- Exercise aim
The output is the lines below from the one with "eV 1.1e-13 m³/s" through the one with "0 3.4e-23 cm²", both included, printed exactly and with no other line.

(Entries supplied begins)

* CuAu-I ordered GaInAs2 [P-4m2], indium vacancy neighboring an interstitial hydrogen atom (V_In–H_i), ordered alloy, ground-state structure in each charge state: r2SCAN meta-GGA (remark: not checked against measurements) V_rel (q = 0) -19.1 Å³, slope of the defect formation energy versus biaxial strain in the (001) plane (tensile positive) for charge state 0 180 meV/%, minimum strain derivative of the defect formation energy over orientations, uniaxial tension along [100] of the tetragonal cell, charge state 0 22 meV/%, strain coefficient of the formation energy (tension positive) for uniaxial loading along [100] of the tetragonal cell with free lateral relaxation, most positive over orientations, charge 0 155 meV/%
* W((CH3)3CN)2(CH3NCH2)(N(CH3)2) adsorbed on Si-terminated tetragonal WSi2(112): rev-vdW-DF2 r_max(C–C), adsorbate-internal bonds 1.54 Å
* α-PbO2-type TiO2 with 1 Mg for Ti and 2 F for O in 8 formula units, lowest arrangement found, stress-free, space group C2: r²SCAN+rVV10 (remark: not checked against measurements; the α-PbO2-type cell's phonons weren't tested) length of the shortest cell axis 4.534 Å, second-longest lattice constant 4.919 Å, largest unit cell length 5.518 Å, V/f.u. 30.77 Å³, maximum atomic offset with respect to the ideal structure 0.13 Å
* amorphous SiO2 with 4.1 OH per nm², etch step (*O)3SiF + CH2F2(g) → (*O)2SiF2 + *OCH2F (CH2F2 breaking the Si-O back bond), at the Si that starts bonded to F at 1.58, O at 1.60, O at 1.61 and O at 1.63 Å, whose 1.63 Å bond breaks, 1.45 nm² cell: r²SCAN+rVV10 (remark: one patch of a glass that a learned potential made; one site of one small amorphous model; the reference surface relaxed to a lower form; the surface is metastable, as it has a lower form) ZPE correction to Ea (adsorbed state → TS) -0.07 eV, zero-point correction to the barrier measured from the separated reactants -0.05 eV, ZPE correction to E_ads (before reaction) 0.03 eV, ΔE_ZPE for forming the product from the separated reactants 0.02 eV
* shorted FeCAP made of (001)-oriented Pca21 HfO2 and Ag(111) electrodes, 8 cation planes thick, fcc Ag strained to fit the film, abrupt single-domain model, polarization counted from cubic fluorite, at the interface that the polarization points away from: r²SCAN+rVV10 (remark: not checked against measurements) d(outermost film cations–first electrode plane) 3.09 Å, corrugation of the electrode plane nearest the film 0.25 Å, areal charge density σ of the nearer electrode half from Bader analysis 1.91 e/nm², avg. Bader charge, outermost film O -1.23 e, signed distance from the film's outermost cation plane to its outermost oxygen atom (outward positive) 1.25 Å
* surface reaction NH3(ads) + Cl(ads) → NH2(ads) + HCl(ads) on Al/Ni-terminated NiAl(110): rev-vdW-DF2 (remark: this method missed its lab check) activation energy relative to the separately adsorbed reactants 1.44 eV
* initially bare Rh(100), after adsorbing 27.9 O per nm², 1.15 nm² cell: r²SCAN+rVV10 (remark: a rebuilt layer, which a real surface needn't reach; from a provisional projection; its electronic state is in doubt) mean O-Rh ICOHP for added O bonded to 3 Rh -3.57 eV, average covalent bond order ICOBI between O and Rh for newly added O bonded to 3 Rh 0.53
* elementary step Pt(CH3)2* + * → Pt(CH3)* + CH3* on Pt(111): rev-vdW-DF2 (remark: this method puts whole depositions too far uphill) energy change of the surface reaction, each species adsorbed on its own -0.04 eV
* tetragonal (P42/nmc) ZrO2 with Sc on 3.12% of the cation sites and Ta on 3.12% of the cation sites, stress-free, one quasi-random Zr30ScTaO64 cell: r²SCAN+rVV10 (remark: not checked against measurements) Hill-averaged bulk modulus 193 GPa, Hill shear modulus, GH 67 GPa
* gas-phase dissociative ionization e⁻ + InH2(NEtMe) → InH2⁺ + NEtMe + 2 e⁻: r²SCAN-D4//ωB97X-D3(BJ) (remark: not checked against measurements) thermochemical threshold Eth(0 K) 9.24 eV
* interstitial H in amorphous In-Ga oxide (In:Ga = 1:1), 180-atom sample no. 6: DD-PBE0 + transition-state theory with r²SCAN prefactors (remark: a learned potential made the glass; the activation energy is too high, to judge by measurements) lg(D / cm² s⁻¹) at 100 °C for q = +1 -20.7, lg(D / cm² s⁻¹) at 200 °C for q = +1 -16.6, lg(D / cm² s⁻¹) at 300 °C for q = +1 -13.9, lg(D / cm² s⁻¹) at 400 °C for q = +1 -11.9
* gaseous BeI2, name: beryllium diiodide: binary-encounter-Bethe (BEB) theory on Hartree-Fock orbitals with an ωB97M-V threshold (remark: not checked against measurements) electron collisional ionisation rate coefficient in a Maxwellian plasma with kT_e = 2 eV 6.1e-16 m³/s, electron collisional ionisation rate coefficient in a Maxwellian plasma with kT_e = 3 eV 4.6e-15 m³/s, electron collisional ionisation rate coefficient in a Maxwellian plasma with kT_e = 5 eV 2.6e-14 m³/s, electron collisional ionisation rate coefficient in a Maxwellian plasma with kT_e = 10 eV 1.1e-13 m³/s
* MnP-type PdGe [Pnma], DFT-r2SCAN optimised structure, b0 < a0 < c0: HSE06 hybrid DFT ballistic conductance per unit area across the (111) plane 0.526 ×10¹⁵ S/m²
* diamond-cubic Ge, manganese at a substitutional site (Mn_Ge), net magnetization 3 μB (q = 0), 4 μB (q = -1): r²SCAN + one-dimensional multiphonon theory with HSE06 coupling (remark: may be a broken-symmetry spin state; depends on the cell's size; the carrier changes its orbital on the way; from an extrapolated curve; other routes probably dominate; such values missed their lab check badly, and real capture can be far faster) direct multiphonon-emission cross section for conduction-band electron capture at 300 K, q = 0 3.4e-23 cm²
* the gas-phase reaction [BaH2]2 → 2 BaH2: a collision-limit estimate on r²SCAN-D4//PBE0-D3(BJ) (remark: not checked against measurements) log10(k∞,max/s⁻¹) at 200 °C -7.4, log10(k∞,max/s⁻¹) at 300 °C -2.9, log10(k∞,max/s⁻¹) at 400 °C 0.3
* clean (110)-oriented GaAs surface, reaction Al (adatom) + Ga (top layer) → Al (top layer) + Ga (adatom) (an adatom's exchange into the top layer), surface cell area 1.35 nm²: r²SCAN+rVV10 (remark: not checked against measurements) reaction energy -0.57 eV
* the fcc Ir(001) / 6.8 Cl atoms per nm² / fcc Ir(001) junction, listed from the bottom up, close-packed rows parallel: DFT (PBEsol) (remark: the same calculation in r2SCAN missed its lab check; an idealized interface; a lower structure may exist) smallest work of separation among the possible fracture planes 2.24 J m-2
* w-AlN, substitutional tungsten on the aluminum site (W_Al), direction-averaged, defect charge +3, carrier-phonon scattering not included: PBEsol (partly with r²SCAN force constants) + T-matrix and Boltzmann transport (remark: the same calculation in r2SCAN missed its lab check on dopants that give free carriers; the defect's scattering is probably a little low) κph (T = 300 K, n_def = 1 × 10¹⁷ cm⁻³) 310 W/(m·K), lattice thermal conductivity at 300 K for a defect concentration of 1 × 10¹⁸ cm⁻³ 289 W/(m·K), κ_lat(300 K) at a defect concentration of 1×10¹⁹ cm⁻³ 206 W/(m·K), κL at 300 K with 1 × 10²⁰ defects/cm³ 80.0 W/(m·K)
* InGaZnO4 (amorphous), O atom (bonded to 1 In, 2 Ga and 1 Zn at 1.87 to 2.27 Å), no defects, quench #6: r2SCAN meta-GGA (remark: such values missed their lab check; a learned potential made the glass) oxygen-17 quadrupolar coupling C_Q 2.77 MHz, ηQ 0.10
* the gas-phase reaction Ga(iPr)3 + HF → Ga(iPr)2F + C3H8: transition-state theory on CCSD(T)//PBE0-D3(BJ) (remark: not checked against measurements; the barrier from the reactants' complex may be much higher) common logarithm of the pseudo-unimolecular rate constant in s⁻¹ at 200 °C with the co-reactant at 100 Pa 0.7, common logarithm of the pseudo-unimolecular rate constant in s⁻¹ at 300 °C with the co-reactant at 100 Pa 1.1, common logarithm of the pseudo-unimolecular rate constant in s⁻¹ at 400 °C with the co-reactant at 100 Pa 1.4
* CCOH(ads) → CCO(ads) + H(ads) on the Cu(111) surface: harmonic transition-state theory on rev-vdW-DF2 (remark: this method missed its lab check on barriers) log10 of the rate constant of the forward reaction in s⁻¹ at 200 °C 8.6, log10 of the rate constant of the forward reaction in s⁻¹ at 300 °C 9.4, log10 of the rate constant of the forward reaction in s⁻¹ at 400 °C 9.9, log10 of the reverse rate coefficient in s⁻¹ per surface site at 300 °C, for unit coverages of the reacting species -0.6
* gas-phase dissociative electron attachment e⁻ + GeMe3(acac) → GeMe3 + acac⁻, acac: acetylacetonato: ωB97M-V//ωB97X-D3(BJ) (remark: not checked against measurements) thermochemical threshold Eth(0 K) 0.65 eV
* Pt on S's site in free-standing monolayer 1T-PtS2: r²SCAN+rVV10 (remark: such values missed their lab check) acceptor level (-1/0) above Ev 2.42 eV, acceptor level (-1/0) below Ec -0.35 eV, (0/-1) charge transition level relative to the vacuum level -4.26 eV
* HOI⁺ → I⁺ + OH in the gas phase: ωB97M-V//ωB97X-D3(BJ) (remark: not checked against measurements) dissociation energy at 0 K 2.59 eV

(Entries supplied ends)

- Task response
* gaseous BeI2, name: beryllium diiodide: binary-encounter-Bethe (BEB) theory on Hartree-Fock orbitals with an ωB97M-V threshold (remark: not checked against measurements) electron collisional ionisation rate coefficient in a Maxwellian plasma with kT_e = 2 eV 6.1e-16 m³/s, electron collisional ionisation rate coefficient in a Maxwellian plasma with kT_e = 3 eV 4.6e-15 m³/s, electron collisional ionisation rate coefficient in a Maxwellian plasma with kT_e = 5 eV 2.6e-14 m³/s, electron collisional ionisation rate coefficient in a Maxwellian plasma with kT_e = 10 eV 1.1e-13 m³/s
* MnP-type PdGe [Pnma], DFT-r2SCAN optimised structure, b0 < a0 < c0: HSE06 hybrid DFT ballistic conductance per unit area across the (111) plane 0.526 ×10¹⁵ S/m²
* diamond-cubic Ge, manganese at a substitutional site (Mn_Ge), net magnetization 3 μB (q = 0), 4 μB (q = -1): r²SCAN + one-dimensional multiphonon theory with HSE06 coupling (remark: may be a broken-symmetry spin state; depends on the cell's size; the carrier changes its orbital on the way; from an extrapolated curve; other routes probably dominate; such values missed their lab check badly, and real capture can be far faster) direct multiphonon-emission cross section for conduction-band electron capture at 300 K, q = 0 3.4e-23 cm²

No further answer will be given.